-- TASK --
From the data below, retype exactly the lines starting with the one that contains "E$_F$ 3.62 eV" and ending with the one that contains "La$_3$Zn$_2$CdGa$_9$ (space group", both included.

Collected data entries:
★ ★ ★

First-principles data

Zr2WMoC4 (space group P2/m) | r²SCAN | mean density of states in a window of roughly ±0.4 eV centred on E$_F$ 0.295 states/eV per atom
TiNiAl$_2$(11$\bar{2}$0) slab (space group P3m1, no. 156), 9.8 Å thick | HSE | E$_{vac}$ − E$_F$ 3.62 eV
HfGe$_4$SiN$_8$ (space group R3m, no. 160), O at the N position (next to 1 Si), sublattice concentration 1/32 | vdW-DF2 (remark: doubtful: it includes the strain energy of another functional's geometry) | ΔE$_{sub}$ -3.06 eV
La$_3$Zn$_8$In$_3$ (space group C2/m, no. 12), Ga at the In position (8-fold site), sublattice concentration 1/6 | r²SCAN | mean density of states in a window of roughly ±0.4 eV centred on E$_F$ 0.480 states/eV per atom
Na2CuF4 (space group P21/c), (010) surface, 13.8 Å film | GGA-PBEsol | IP 5.31 eV
LiBa$_5$Nb$_4$O$_{15}$ (space group R$\bar{3}$m, no. 166), Sb at the Nb position (3-fold site), sublattice concentration 1/4 | r²SCAN | mean density of states in a window of roughly ±0.4 eV centred on E$_F$ 0.156 states/eV per atom
Ga$_3$Al$_2$P$_5$ (space group Imm2, no. 44) | TPSS (remark: doubtful: it includes the strain energy of another functional's geometry) | ΔH$_f$ -0.51 eV per atom
CaGa$_2$As$_2$O$_7$ (space group R32, no. 155), S at the O position (2-fold site), sublattice concentration 1/21 | r2SCAN+rVV10 | ΔE$_{sub}$ 2.57 eV
La$_3$Zn$_2$CdGa$_9$ (space group F222, no. 22) | r²SCAN | calculated density 7.019 g/cm^3 | average nearest-neighbor distance 2.681 Å | cell length a 6.201 Å | b 10.55 Å | unit-cell edge length c 18.62 Å | average bond length from Zn to its 4 closest atoms 2.565 Å
Ir3Ni (space group P4/mmm) | vdW-DF-C09 | mean density of states in a window of roughly ±0.4 eV centred on E$_F$ 1.177 states/eV per atom
Mg$_2$PtPd$_3$ (space group Cmmm, no. 65), neutral interstitial B, cell size N$_{atoms}$ = 36 | r²SCAN | max. displacement of host atoms 0.338 Å
MgTiO$_3$(100) slab (space group P$\bar{1}$, no. 2), 15.1 Å thick | GGA-PBEsol | surface energy per unit area 0.83 J m⁻²
CsHSe (space group R3m, no. 160), neutral H monovacancy, 36-site supercell, all Δμ = 0 relative to the elemental phases | SevenNet-0 (machine-learned potential) | defect formation energy 1.19 eV
Ti$_4$Co$_5$Cu (space group P4/mmm, no. 123) | r²SCAN | mean density of states in a window of roughly ±0.2 eV centred on E$_F$ 0.831 states/eV per atom
Al$_4$P$_3$As(11$\bar{2}$0) slab (space group P3m1, no. 156), 3.9 Å thick | GW (G0W0 from PBEsol) | calculated minimum vertical band gap 3.870 eV
laitakarite (Bi$_4$Se$_3$) (space group R$\bar{3}$m, no. 166), Ge at the Bi position (6-fold site), sublattice concentration 1/16 | rVV10 | ΔE$_{sub}$ 0.31 eV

orthorhombic Sr2Ru4Ge2AsP in Amm2 by MACE-MPA-0 (machine-learned potential) → lowest Γ-point phonon frequency excluding acoustic modes (imaginary reported as negative) 86.24 1/cm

[r²SCAN] Cu at the Σ9 (221)[1-10] symmetric tilt grain boundary in fcc Al, substituting on the most compressed Al site, one solute atom per 0.96 nm² (remark: this method missed its lab check): segregation energy from a substitutional site in bulk Al (negative if bound) = 0.01 eV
DFT results

Compound, Symmetry, Method, Remark, "Energy of dissociatively adsorbed CH4 with adjacent fragments, using the r²SCAN functional [eV]"
Chevrel-phase SmMo6S8 (11-20), -, r2SCAN meta-GGA, "on (11−20), C next to Mo, H to S", 1.01
Ti3Ga3Al2 (112), Pmmm, r2SCAN meta-GGA, "on (112), C next to Ti, H to Al and Ti", -0.27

First-principles data

| Compound | Space group | Method | Result | experimental value |
|---|---|---|---|---|
| Ca(BH4)2 | P-4n2 | HSE06 | computed direct band gap 7.24 eV; volumetric mass density 0.92 g/cc; energy relative to competing phases 24 meV per atom | Ca(BH4)2 (phase not stated): density 1.069 g/cm³ |
| monoclinic SiH4 | P21/c | r2SCAN | computed direct band gap 6.99 eV | - |
| CoAl2CrO6 | R3 | r²SCAN+U | computed direct band gap 2.60 eV | - |
| tetragonal In2AsP | P-4m2 | HSEsol | computed direct band gap 0.89 eV; volumetric mass density 5.30 g/cc; energy relative to competing phases 6 meV per atom | - |
| orthorhombic BaPbO2 | Fdd2 | HSE06 | computed direct band gap 2.94 eV | - |
| orthorhombic TlCaBr3 | Pnma | HSE06 | computed direct band gap 4.37 eV | - |
| orthorhombic Hf4Sb2O13 | Ima2 | r²SCANh | computed direct band gap 2.24 eV; computed energy gap including spin-orbit interaction 2.18 eV; volumetric mass density 9.33 g/cc; energy relative to competing phases 33 meV per atom | - |
| cubic NaLi3TiSe4 | P-43m | HSEsol | computed direct band gap 3.44 eV; volumetric mass density 2.96 g/cc; energy relative to competing phases 33 meV per atom | - |
| MnSnO4 | I41md | r2SCAN | computed direct band gap 1.53 eV | - |
| Li4NbSe2Cl3 | P-6m2 | HSE06+D3 | computed direct band gap 1.82 eV; volumetric mass density 4.02 g/cc; energy relative to competing phases 13 meV per atom | - |
| orthorhombic KCdBr3 | Pnma | HSEsol | computed direct band gap 4.12 eV; volumetric mass density 4.42 g/cc; energy relative to competing phases -9 meV per atom | - |
| cubic CsRbTc2Cl6 | Fm-3m | r2SCAN | computed direct band gap 1.87 eV | - |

Compound & Method & Result \\
\hline
film of AlP (110) [F4̄3m] on Ba₄Ta₂O₉ (0001) [P6₃/m] & r2SCAN+rVV10 with HSE06 band edges & valence band lineup (AlP measured from Ba₄Ta₂O₉) 0.707 eV; conduction band lineup (AlP measured from Ba₄Ta₂O₉) -2.63 eV \\
film of ScPtSb (100) [F4̄3m] on MgSe (100) [Fm3̄m] & r2SCAN+rVV10 with HSE06 band edges & valence band lineup (ScPtSb measured from MgSe) 2.29 eV; conduction band lineup (ScPtSb measured from MgSe) 0.528 eV \\
film of Si (100) [Fd3̄m] on ZnSe₂ (100) [Pa3̄] & r2SCAN+rVV10 with HSE06 band edges & valence band lineup (Si measured from ZnSe₂) -0.345 eV; conduction band lineup (Si measured from ZnSe₂) -0.882 eV \\
film of AgInSe₂ (110) [I4̄2d] on CsF (110) [Fm3̄m] & r2SCAN+rVV10 with HSE06 band edges & valence band lineup (AgInSe₂ measured from CsF) 3.00 eV; conduction band lineup (AgInSe₂ measured from CsF) -3.46 eV \\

Simulation summary

| Compound | Space group | System | Theory | Result |
|---|---|---|---|---|
| silica | Ibam | N incorporated on the O sublattice | the study of a defect (r2SCAN, against HSE06's band edges) | E_form (mid-gap Fermi level, growth conditions favoring the defect) 2.33 eV |
| trigonal tellurium | P3121 | Na at an interstitial site | the study of a defect (r2SCAN+rVV10, against HSE06's band edges) | E_form (mid-gap Fermi level, growth conditions favoring the defect) 1.20 eV; formation energy of the interstitial with the Fermi level at midgap, referenced to the pure element -0.68 eV |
Simulation summary

Formula  Symmetry  System  Functional  Result
CsLiO3Pb  P21/m, No. 11  -  r2SCAN+rVV10  density 6.55 g/cm3; energy relative to the most stable decomposition products 7 meV atom⁻¹; cohesive energy of the solid 3.86 eV/atom
CuFeMnO4  Imma, No. 74  -  DFT (r2SCAN)  density 5.34 g/cm3; energy relative to the most stable decomposition products 29 meV atom⁻¹; cohesive energy of the solid 4.86 eV/atom
ordered W0.5Mo0.5O3  P3, No. 143  -  DFT (r2SCAN)  density 5.22 g/cm3; energy relative to the most stable decomposition products 11 meV atom⁻¹; cohesive energy of the solid 6.01 eV/atom
BeF4Mg  Cmcm, No. 63  -  DFT (PBE)  density 2.70 g/cm3; energy relative to the most stable decomposition products 37 meV atom⁻¹; cohesive energy of the solid 4.99 eV/atom
O6Os2Pb  Cmmm, No. 65  -  DFT (r2SCAN)  density 9.36 g/cm3; energy relative to the most stable decomposition products 76 meV atom⁻¹; cohesive energy of the solid 5.12 eV/atom
KHf2S4  P2/m  no spin  DFT (PBE)  density 4.82 g/cm3; cohesive energy of the solid 5.30 eV/atom; total density of states (TDOS) at EF 0.32 per eV per atom
BeS4Tb2  Pm, No. 6  -  r2SCAN+rVV10  density 4.74 g/cm3; energy relative to the most stable decomposition products 177 meV atom⁻¹
HLiO6Ta2  Pmn21, No. 31  -  r2SCAN+rVV10  density 7.37 g/cm3; cohesive energy of the solid 6.50 eV/atom
VMn2Sb3  P6322  -  DFT (r2SCAN)  density 6.75 g/cm3; energy relative to the most stable decomposition products 8 meV atom⁻¹; cohesive energy of the solid 3.37 eV/atom; total density of states (TDOS) at EF 0.40 per eV per atom
Na2O12P4Sn  P4/n, No. 85  -  DFT (r2SCAN)  density 3.30 g/cm3; energy relative to the most stable decomposition products 21 meV atom⁻¹; cohesive energy of the solid 5.05 eV/atom
LiPbPd  P63/mmc, No. 194  -  DFT (r2SCAN)  density 9.45 g/cm3; energy relative to the most stable decomposition products -13 meV atom⁻¹; cohesive energy of the solid 3.25 eV/atom; total density of states (TDOS) at EF 0.33 per eV per atom
LiScCu2Sb2  P-3m1  -  DFT (r2SCAN)  density 6.41 g/cm3; energy relative to the most stable decomposition products 41 meV atom⁻¹; cohesive energy of the solid 3.59 eV/atom; total density of states (TDOS) at EF 0.11 per eV per atom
Simulation summary

crystal  symmetry  method  result
WPO4N  Pmc21  r2SCAN  theoretical density 5.28 g/cm^3; formation energy with respect to competing phases 85 meV atom⁻¹; cohesive energy 5.77 eV/atom
BiMgTe2I  C2/m  r2SCAN  calculated minimum direct band gap 1.80 eV
Ru3SnC  Pm-3m  r2SCAN  width of the hyperbolic energy window 0.00 eV; C* 6; color coordinate L* 80; a* value 4; color coordinate b* -5; minimum plasma energy over polarizations 3.61 eV
LuMgRhPt  F-43m  PBEsol  magnetic moment per atom 0.00 μ_B/atom
Rh3InPb2  P-6m2  PBEsol  minimum directional plasma frequency 2.37 eV; intraband plasma frequency maximised over crystal directions 6.53 eV; square root of the Fermi-surface average of v_F² 5.00 10⁵ m/s; product of bulk resistivity and electron mean free path 15.6 10⁻¹⁶ Ω m²; resistivity–mean free path product along the most favorable axis 6.7 10⁻¹⁶ Ω m²; ρλ figure of merit along the least favorable axis 46.5 10⁻¹⁶ Ω m²
Li6PdSi2  P3m1  r2SCAN  magnetic moment per atom 0.00 μ_B/atom
LiPt  Pm-3m  r2SCAN  theoretical density 13.43 g/cm^3; cohesive energy 4.14 eV/atom; density of states at the Fermi level 0.329 per eV per atom
GaTe4(NH2)  P1  HSE06+D3  calculated band-gap energy 1.42 eV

Calculations on a neutral Vac_Al center (site 1 of 3) in ordered In0.5Al1.5O3 (R3, #146) (40-atom cell, from the pure elements) with rVV10 (remark: doubtful: it includes the strain energy of another functional's geometry) yield a formation enthalpy of 11.31 eV.
Calculations on a neutral H_i center in HfSnGe2O8 (I-4, #82) (24-atom cell, from the pure elements) with PBEsol (remark: doubtful: it includes the strain energy of another functional's geometry) yield a formation enthalpy of 1.10 eV.
With PBEsol, we obtain for a neutral Vac_Sb center in AlSb (54-atom cell, Sb-rich) (remark: doubtful) a formation enthalpy of 3.38 eV.
With MACE-MPA-0 (machine-learned potential), we obtain for a neutral Vac_Cd center in wurtzite CdTe (P63mc, #186) (36-atom cell, Te-rich) a formation enthalpy of 0.42 eV.
With PET-OMat-S (machine-learned potential), we obtain for a neutral Te_i center in MnBi2Se2Te2 (P1, #1) (28-atom cell, from the pure elements) (remark: doubtful: it includes the strain energy of another functional's geometry) a formation enthalpy of 1.77 eV.
With PBEsol, we obtain for a neutral Ag interstitial in rock-salt AgBr (Fm-3m) (32-atom cell, Ag-rich) a formation enthalpy of 1.67 eV.
Calculations on a neutral Vac_Se center (site 1 of 2) in W2MoS4Se2 (P3m1, #156) (36-atom cell, from the pure elements) with r2SCAN+rVV10 (remark: doubtful: it includes the strain energy of another functional's geometry) yield a formation enthalpy of 2.71 eV.
Calculations on a neutral Li_i center in CuZnS2 (P3m1, #156) (under +2% of biaxial strain in the (0001) plane, 36-atom cell, from the pure elements) with PBEsol yield a formation enthalpy of -2.15 eV.
With PET-OMat-S (machine-learned potential), we obtain for a neutral Sc_Ga center in ordered Sc0.5Ga0.5N (R-3m, #166) (28-atom cell, from the pure elements) a formation enthalpy of -3.71 eV.
Calculations on a neutral Vac_Pt center (site 2 of 3) in Pt3TeSe5 (P3m1, #156) (36-atom cell, from the pure elements) with LDA (remark: doubtful: it includes the strain energy of another functional's geometry) yield a formation enthalpy of 2.42 eV.
With PBE, we obtain for a neutral O_i center in LaYH6O6 (P-6, #174) (28-atom cell, from the pure elements) (remark: doubtful: it includes the strain energy of another functional's geometry) a formation enthalpy of 0.47 eV.
With r2SCAN, we obtain for a neutral Vac_Hf center in rocksalt HfN (32-atom cell, N-rich) (remark: doubtful: it includes the strain energy of another functional's geometry) a formation enthalpy of -2.11 eV.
Calculated properties

formula; symmetry; system; lab value; functional; remark; result
BaCa2MgSnSiO8; P3; -; -; DFT-LDA; doubtful; hole mass (harmonic mean over directions) 3.040 m_e
tetragonal BaO2; I4/mmm; (100) surface, 3.8 Å film; -; HSE06 hybrid DFT; -; electron affinity 1.21 eV
orthorhombic PbO2; Pnma, orthorhombic; (001)-oriented surface, t_film = 5.6 Å; bulk PbO2 (β, P42/mnm): optical gap = 1.7 eV; DFT-LDA; doubtful: the gap is so narrow that the bands may be crossed or inverted; calculated band gap 0.08 eV
orthorhombic Ti5Te; Cmmm, orthorhombic; (100)-oriented surface, t_film = 4.0 Å; -; MVS; -; work function 3.81 eV
trigonal NbW3S6Se2; P3m1, trigonal; -; -; rVV10; -; density of states within about 0.4 eV of the Fermi level 0.219 states/eV per atom
monoclinic Pt3Cu2; C2/m, monoclinic; -; -; PET-OMat-S (machine-learned potential); -; volume 14.3 Å³/atom
monoclinic Ti3SiO8; P2/m, monoclinic; neutral O vacancy defect (site 2 of 4), 48-atom supercell, referenced to the pure elements; -; r2SCAN+D3(BJ); -; formation energy 5.36 eV
RbLiH2Cl4; I222; -; -; r2SCAN meta-GGA; -; bulk modulus 15 GPa
tetragonal RuCu3Al4; P4/mmm, tetragonal; substitutional In on the Al site, sublattice concentration 1/16; -; HSE06 hybrid DFT; -; substitution energy 1.13 eV
trigonal Ga6TeSe2S3; P3m1, trigonal; -; -; r2SCAN+D3(BJ); -; formation energy -0.66 eV/atom
tetragonal KHBr2; I4/mcm, tetragonal; (100)-oriented surface, t_film = 7.3 Å; -; PET-MAD-S 1.6 (machine-learned potential); -; surface energy 0.11 J/m2
tetragonal V5B2C; I4/mcm, tetragonal; -; -; DFT (PBEsol); -; formation energy -0.61 eV/atom
hexagonal YSc2Al6; P6/mmm, hexagonal; (10-10)-oriented surface, t_film = 13.4 Å; -; r2SCAN+SOC; doubtful: it includes the strain energy of another functional's geometry; surface energy 1.36 J/m2
monoclinic Au2Pd3Sn2; C2/m, monoclinic; -; -; PET-OMAD-S (machine-learned potential); -; lowest optical phonon at the zone centre (negative if imaginary) 51.33 cm⁻¹
tetragonal BeHg3S4; I-42m, tetragonal; -; -; r2SCAN meta-GGA; -; mean electron effective mass 0.11 m_e
rhombohedral InGaAl3P5; R3m, rhombohedral; (11-20)-oriented surface, t_film = 5.9 Å; -; HSE03; -; calculated smallest direct gap 1.071 eV
monoclinic SbAsTe3; C2/m, monoclinic; substitutional Pb on the Sb site, sublattice concentration 1/6; -; r2SCAN+D3(BJ); -; "calculated widest gap near the Fermi level 0.301 eV; calculated gap between filled and empty levels 0.000 eV"
chalcopyrite AgAlSe2; -; substitutional In on the Al site, sublattice concentration 1/10; -; r2SCAN meta-GGA; -; substitution energy 0.88 eV
Ti3Ir2Pt; -; (101) film, film thickness ca. 11 Å, Miller indices {301} in the underlying tetragonal lattice, Rh substitution at the outermost Ir positions; -; vdW-DF2; -; work function 4.48 eV
orthorhombic SrIrSi2Ge; Fmm2, orthorhombic; -; -; DFT (PBEsol); -; volume 18.6 Å³/atom
MgS2; Pa-3; (001) surface, 12.1 Å film; -; DFT (PBEsol); -; surface energy 0.47 J/m2
monoclinic YAgSn2S4; P2/m, monoclinic; -; -; BEEF-vdW; -; volume 24.0 Å³/atom
trigonal Pt3Ni4Ge4; P3m1, trigonal; substitutional Pd on the Pt site (14-fold site), sublattice concentration 1/9; -; HSE06 hybrid DFT; doubtful: it includes the strain energy of another functional's geometry; substitution energy -0.12 eV
rhombohedral La2Pd6P; R-3m, rhombohedral; -; -; r2SCAN+SOC; -; volume 18.5 Å³/atom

★ ★ ★

-- OUTPUT FOR THIS EXERCISE --
TiNiAl$_2$(11$\bar{2}$0) slab (space group P3m1, no. 156), 9.8 Å thick | HSE | E$_{vac}$ − E$_F$ 3.62 eV
HfGe$_4$SiN$_8$ (space group R3m, no. 160), O at the N position (next to 1 Si), sublattice concentration 1/32 | vdW-DF2 (remark: doubtful: it includes the strain energy of another functional's geometry) | ΔE$_{sub}$ -3.06 eV
La$_3$Zn$_8$In$_3$ (space group C2/m, no. 12), Ga at the In position (8-fold site), sublattice concentration 1/6 | r²SCAN | mean density of states in a window of roughly ±0.4 eV centred on E$_F$ 0.480 states/eV per atom
Na2CuF4 (space group P21/c), (010) surface, 13.8 Å film | GGA-PBEsol | IP 5.31 eV
LiBa$_5$Nb$_4$O$_{15}$ (space group R$\bar{3}$m, no. 166), Sb at the Nb position (3-fold site), sublattice concentration 1/4 | r²SCAN | mean density of states in a window of roughly ±0.4 eV centred on E$_F$ 0.156 states/eV per atom
Ga$_3$Al$_2$P$_5$ (space group Imm2, no. 44) | TPSS (remark: doubtful: it includes the strain energy of another functional's geometry) | ΔH$_f$ -0.51 eV per atom
CaGa$_2$As$_2$O$_7$ (space group R32, no. 155), S at the O position (2-fold site), sublattice concentration 1/21 | r2SCAN+rVV10 | ΔE$_{sub}$ 2.57 eV
La$_3$Zn$_2$CdGa$_9$ (space group F222, no. 22) | r²SCAN | calculated density 7.019 g/cm^3 | average nearest-neighbor distance 2.681 Å | cell length a 6.201 Å | b 10.55 Å | unit-cell edge length c 18.62 Å | average bond length from Zn to its 4 closest atoms 2.565 Å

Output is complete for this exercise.